▶ **Instructions for the task**
Every line in the records below between the one holding "E_VBM 3.98 eV |" and the one holding "# ML estimates for", inclusive, is to be set down exactly; all other lines are to be left out.

[Saved entries]
• • • •

{"compound": "indium arsenide (110) [F-43m]/yttrium scandate (100) [Pnma] heterojunction", "method": "ML-r2SCAN+rVV10 with HSE06 band edges", "valence offset (film less substrate) [eV]": 2.74}
{"compound": "silver tetrafluoroaurate (110) [I4/mcm]/indium nitride (11-20) [P63mc] heterojunction, fit 3", "method": "ML-r2SCAN+rVV10 with HSE06 band edges", "valence offset (film less substrate) [eV]": -0.70}
{"compound": "La3TaO7(100) [Cmcm]/barium zirconate (100) [Pm-3m] heterojunction", "method": "ML-r2SCAN+rVV10 with HSE06 band edges", "valence offset (film less substrate) [eV]": 0.15}
{"compound": "tungsten diselenide (0001) [P63/mmc]/tin dioxide (100) [P42/mnm] heterojunction", "method": "ML-r2SCAN+rVV10 with HSE06 band edges", "valence offset (film less substrate) [eV]": 3.26}
{"compound": "R-3m RbLuS2(10-11) on Amm2 BaTiO3(100)", "method": "ML-r2SCAN+rVV10 with HSE06 band edges", "valence offset (film less substrate) [eV]": 1.57}
{"compound": "potassium cuprate(III) (010) [Cmcm]/Bi2GeTe4(0001) [R-3m] heterojunction", "method": "ML-r2SCAN+rVV10 with HSE06 band edges", "valence offset (film less substrate) [eV]": -0.33}
{"compound": "potassium lanthanum sulfide (0001) [R-3m]/molybdenum diselenide (0001) [P63/mmc] heterojunction", "method": "ML-r2SCAN+rVV10 with HSE06 band edges", "valence offset (film less substrate) [eV]": 0.77}
{"compound": "aluminum fluoride (01-12) [R-3c]/copper gallium diselenide (110) [I-42d] heterojunction", "method": "ML-r2SCAN+rVV10 with HSE06 band edges", "valence offset (film less substrate) [eV]": -6.96}
{"compound": "praseodymium oxysulfide (01-11) [P-3m1]/arsenic telluride (001) [C2/m] heterojunction", "method": "ML-r2SCAN+rVV10 with HSE06 band edges", "remark": "4f levels left out", "valence offset (film less substrate) [eV]": -1.27}
{"compound": "germanium telluride (11-20) [R3m]/cuprous oxide (110) [Pn-3m] heterojunction", "method": "ML-r2SCAN+rVV10 with HSE06 band edges", "valence offset (film less substrate) [eV]": 0.66}
{"compound": "arsenic telluride (001) [C2/m]/barium stannate (100) [Pm-3m] heterojunction", "method": "ML-r2SCAN+rVV10 with HSE06 band edges", "valence offset (film less substrate) [eV]": 2.13}
{"compound": "tin telluride (110) [Fm-3m]/AlInP2(001) [P-4m2] [zincblende (100)] heterojunction, fit 2", "method": "ML-r2SCAN+rVV10 with HSE06 band edges", "valence offset (film less substrate) [eV]": 0.97}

Machine-learning estimates for possibly hypothetical materials (not first-principles results):

With ML-r²SCAN+rVV10 shifted to the HSE06 gap, we obtain for Cs₃ClF₂ (space group P3̄m1, No. 164) a RI at 589 nm (along c) of 1.6. Calculations on GaCoFe₅Ge (space group Pmm2, No. 25) with ML-r2SCAN yield an interband imaginary permittivity ε″ at 2 eV of 20. Calculations on CaCo2SiP (space group I4mm) with ML-r2SCAN yield an interband imaginary permittivity ε″ at 0.75 eV of 29. With ML-r2SCAN, we obtain for DySe₂ (space group P4/nmm, No. 129) a density of 7.9 g/cm³. With ML-r2SCAN, we obtain for MgGa12Pd3Pt8 (space group P6/mmm) a LSPR quality factor −ε′/ε″ (λ = 633 nm) of 0.4. With ML-r²SCAN with HSE06 band edges, we obtain for the point defect Fe_Mg in MgSiN₂ (space group Pna2₁, No. 33) (remark: further charges may be stable) a (+/0) donor level below the conduction band of 3.6 eV. Calculations on Cu₆W₂Rb (space group Fd3̄m, No. 227) with ML-PBEsol yield a min(E_non-FM) − EFM of 0 meV per magnetic atom. With ML-r2SCAN, we obtain for Zr₅Sb₃Pb₆SeS₃ (space group Pmc2₁, No. 26) a F_vib including zero-point energy at 600 K of -203 meV atom⁻¹.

Mo<sub>2</sub>HfMnMg<sub>2</sub>Ba<sub>6</sub>O<sub>18</sub> (space group Immm) | ML-r²SCAN+U | heat of formation: -2.94 eV per atom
Within ML-r²SCAN, a neutral Mg vacancy in Mg4Si3N2O15 (space group P-3m1) (Mg-rich) is found to have a formation energy E_f of 9.81 eV.
A neutral vacant Y site (Va_{Y}) in yttrium mononitride (space group Fm-3m, cubic) (Y-rich regime) was studied in ML-r2SCAN+rVV10, where its formation energy E_f equals 9.24 eV.
Within ML-r²SCAN, Pt4Sr3Si2 (space group C2/m, monoclinic) is found to have a compression modulus of 80 GPa.
The (100) surface of CaCo3C (space group Pm-3m) was studied in ML-r²SCAN, where its E_ad of O using r²SCAN equals -1.99 eV.
Within ML-r²SCAN, the (105) surface of TaRh2Pd (space group I4/mmm) is found to have a γ_surf of 2.52 J/m².
The (112) face of PtFeSi2 (space group Pmc2_1, orthorhombic) was studied in ML-r²SCAN, where its electron work function equals 4.80 eV.
Within ML-r²SCAN, Au3Sb deposited on a-HfSiO4, with 7 interfacial O atoms per nm² (remark: a learned potential made the glass) is found to have an unrelaxed interfacial separation energy per unit area of 1.79 J/m².
Within ML-r2SCAN+rVV10, the (21-30) face of Bi2PtY6 (space group P-62m, hexagonal) is found to have a γ_surf of 1.09 J/m².
Within ML-RPBE, the (01-12) surface of Sc3Rh2Se (space group P-3m1) is found to have a ΔE_H (RPBE) of -0.65 eV.
Pm-3m SrTiO3(100) on F-43m InSb(100), fit 2 was studied in ML-r2SCAN+rVV10 with HSE06 band edges, where its valence band offset (SrTiO3 relative to InSb) equals -3.08 eV.
an a-Hf0.7Nb0.3O1.56As0.39/4H-SiC stack was studied in ML-r2SCAN with hybrid band edges (remark: a learned potential made the glass; this method failed a lab check), where its electron tunneling barrier equals -0.10 eV.
The (210) surface of SrZnSe2 (space group Pnma) was studied in ML-r2SCAN+rVV10, where its valence band maximum below the vacuum level equals 5.15 eV.
cubic Si(110) covered by cubic TbAs(100) was studied in ML-r2SCAN+rVV10 (remark: this method failed a lab check), where its interface separation energy equals 1.27 J/m².
Within an ML model of a dielectric-dependent hybrid+SOC, β-Al0.75In0.5Ga0.75O3/β-AlIn0.25Ga0.75O3 on β-Al0.75Ga1.25O3(−201) (remark: this method failed a lab check) is found to have a conduction band offset (β-AlIn0.25Ga0.75O3 relative to β-Al0.75In0.5Ga0.75O3) of 0.49 eV.
Within ML-r2SCAN+rVV10, a neutral vacant S site (Va_{S}) in Sn2Mg3S5 (space group P1, triclinic) (S-rich regime) is found to have a formation energy E_f of 3.04 eV.
Within ML-r2SCAN+rVV10, the (0001) surface of ScSnCl (space group P-3m1) is found to have a γ_surf of 0.11 J/m².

Predictions of a model fitted to DFT.

Calculations on Pb3CdF8 [Pm] with ML-r2SCAN meta-GGA yield a predicted band gap of 4.45 eV.

With ML-r2SCAN meta-GGA, we obtain for a (111)-oriented surface of dizinc stannate (Zn2SnO4) [Pmc2_1] a surface energy of 1.28 J/m2.

Calculations on YRh5 deposited on 6H-SiC(0001) with ML-r2SCAN with HSE06 band edges (remark: this method failed a lab check) yield an electron barrier of 1.12 eV.

Calculations on a (111)-oriented surface of TaZr3N [Pm-3m] with ML-r2SCAN meta-GGA yield a work function of 4.38 eV.

Calculations on Ca4RuPd [C2/c] with ML-r2SCAN meta-GGA yield a plasma frequency of 2.47 eV.

Calculations on the (112) surface of ThAg4Zn2 [I4/mmm] with ML-r2SCAN meta-GGA yield a surface energy of 1.16 J/m2.

With ML-r2SCAN+rVV10 with HSE06 band edges, we obtain for Bi(0001) on Li2SiO3(100) (lithium metasilicate structure) an electron barrier of 4.09 eV.

With ML-r2SCAN meta-GGA, we obtain for HfSiP3 [Pnma] a plasma frequency of 2.99 eV.

Calculations on Ti2AlZnGe3Ir4 [I4/mmm] with ML-r2SCAN meta-GGA yield a formation energy of -0.59 eV/atom.

Calculations on SiBr4 [Pbcn] with ML-r2SCAN+rVV10 yield a shear modulus of 4.53 GPa.

With ML-HSE06 hybrid DFT, we obtain for In2TeS4 [Pmma] an electronic permittivity of 7.03.

With ML-r2SCAN meta-GGA, we obtain for a (0001)-oriented surface of LaScU4O13 [P3m1] an ionization energy of 4.14 eV.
| Formula | Space group | System | Functional | Remark | Result |
|---|---|---|---|---|---|
| amorphous indium zinc gallium oxide (Zn/(In+Zn+Ga) = 0.13, Ga/(In+Zn+Ga) = 0.06) | - | - | ML-r2SCAN+rVV10 | a learned potential made the glass | elastic modulus (E) 108 GPa |
| lanthanum tristannide(100) surface | #225 | - | ML-r2SCAN meta-GGA | - | γ_surf 0.59 J m⁻² |
| amorphous Sb70Al30 oxynitride with 21% N | - | - | an ML model of a learned potential | - | volumetric mass density 4.69 g/cm³ |
| MoPd₁₂Sn₃ | #123 | - | ML-r2SCAN meta-GGA | - | estimated E_gap 0.00 eV |
| Cs3LiCe2Se6 | C2/m | (20-1) surface | ML-r2SCAN+rVV10 | - | E_vac − E_VBM 3.98 eV |
| FeNi | #123 | - | ML-DFT (PBEsol) | - | bulk resistivity at room temperature 2.44 μΩ-cm |
| Ba2TaO(PO4)2F | P21 | - | ML-r2SCAN meta-GGA | - | electronic part of the relative permittivity (εel) 2.85 |
| Mg₂Pt₄Ni₂B | #139 | - | ML-r2SCAN meta-GGA | - | unscreened plasma frequency 3.68 eV |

# ML estimates

[ML-r²SCAN] Pb2Mg3Ba in C2/m: modulus of rigidity (G) = 21.1 GPa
# ML estimates for materials that may not exist

At the ML-r2SCAN level, PrP₃S₉ [P622] shows a vibrational free energy at 50 K of 49.6 meV atom⁻¹. At the ML-r2SCAN level, AlSiS₂ [I4/mcm] shows a vibrational free energy at 50 K of 50.7 meV atom⁻¹. At the ML-r2SCAN level, Cr₁₀Pt₆C [P3̄1m] shows a vibrational free energy at 50 K of 35.5 meV atom⁻¹. According to ML-r2SCAN, ordered PdSe₀.₄S₀.₆ [R3̄m] has a vibrational free energy at 50 K of 33.1 meV atom⁻¹. At the ML-r2SCAN+rVV10 level, Tl₆SCl₄ [P4/mnc] shows a vibrational free energy at 50 K of 11.9 meV atom⁻¹. At the ML-r2SCAN+U level, BaPO₃ [P1̄] shows a vibrational free energy at 50 K of 78.1 meV atom⁻¹. At the ML-r2SCAN level, Na2Ca4Be3F12 [P21/c] shows a vibrational free energy at 50 K of 56.9 meV atom⁻¹. At the ML-r2SCAN+rVV10 level, Pb₈S₂I₂O₁₁ [P1̄] shows a vibrational free energy at 50 K of 51.1 meV atom⁻¹.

{"compound": "Pb2SrFe2O6", "space_group": "I4/mmm", "method": "ML-HSE06", "estimated band-gap energy [eV]": 2.64}
{"compound": "LaRh2 on AlN(10-10)", "method": "ML-r2SCAN", "interfacial energy [J/m²]": 1.70}
{"compound": "MgInAlO4", "space_group": "Cmcm", "system": "neutral O vacancy, O-rich", "method": "ML-HSE06", "formation energy E_f [eV]": 5.02}
{"compound": "HfW2O8", "space_group": "P-3m1", "system": "(0001) surface plane", "method": "ML-r2SCAN", "ionization potential (IP) [eV]": 9.48}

# Approximate values from a learned model for possibly hypothetical materials (not calculations)

ML-r2SCAN gives GaIr in contact with a-ZrO₂ (remark: a learned potential made the glass) an unrelaxed W_sep of 1.4 J/m2.

ML-r²SCAN with HSE06 band edges predicts that an ErAu/Si(111) stack, with segregated In (remark: this method failed a lab check; 4f levels left out) has a Schottky barrier height for electrons of 0.4 eV.

an ML model of a dielectric-dependent hybrid+SOC gives the Ca₀.₅Pb₀.₅SnO₃/LaAl₀.₂₅Sc₀.₇₅O₃ heterojunction, pseudomorphic on BaSnO₃(001) (remark: this method failed a lab check) a valence-band edge of Ca₀.₅Pb₀.₅SnO₃ above that of LaAl₀.₂₅Sc₀.₇₅O₃ of 0.5 eV.

ML-r2SCAN gives orthorhombic Mg₃Sc₂B₁₃Ru₂ (Pmmn, no. 59) an unscreened plasma frequency of 2.5 eV.

an ML model of a dielectric-dependent hybrid+SOC gives the PbZr₀.₅Ti₀.₅O₃/LaScO₃ heterojunction, pseudomorphic on PbZrO₃(001) (remark: this method failed a lab check) a valence-band edge of PbZr₀.₅Ti₀.₅O₃ above that of LaScO₃ of 0.9 eV.

ML-r²SCAN with HSE06 band edges predicts that a Bi-on-Sc antisite (Bi_Sc) in triclinic bismuth scandium selenide (BiScSe₃) (P1̄, no. 2) (remark: further charges may be stable) has a (+/0) level relative to the valence band maximum of 0.1 eV.

ML-r²SCAN+rVV10 predicts that TaMoN(001) [P4/nmm] deposited on Si(110) [Fd3̄m] (remark: this method failed a lab check) has a work of separation of 1.8 J/m2.

ML-HSE06+SOC predicts that Zn0.3125Mg0.6875Te/CdS0.25Te0.75 on CdTe(001) (remark: this method failed a lab check) has a conduction-band edge of CdS₀.₂₅Te₀.₇₅ above that of Zn₀.₃₁₂₅Mg₀.₆₈₇₅Te of -1.1 eV.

• • • •

▶ **Exercise solution**
| Cs3LiCe2Se6 | C2/m | (20-1) surface | ML-r2SCAN+rVV10 | - | E_vac − E_VBM 3.98 eV |
| FeNi | #123 | - | ML-DFT (PBEsol) | - | bulk resistivity at room temperature 2.44 μΩ-cm |
| Ba2TaO(PO4)2F | P21 | - | ML-r2SCAN meta-GGA | - | electronic part of the relative permittivity (εel) 2.85 |
| Mg₂Pt₄Ni₂B | #139 | - | ML-r2SCAN meta-GGA | - | unscreened plasma frequency 3.68 eV |

# ML estimates

[ML-r²SCAN] Pb2Mg3Ba in C2/m: modulus of rigidity (G) = 21.1 GPa
# ML estimates for materials that may not exist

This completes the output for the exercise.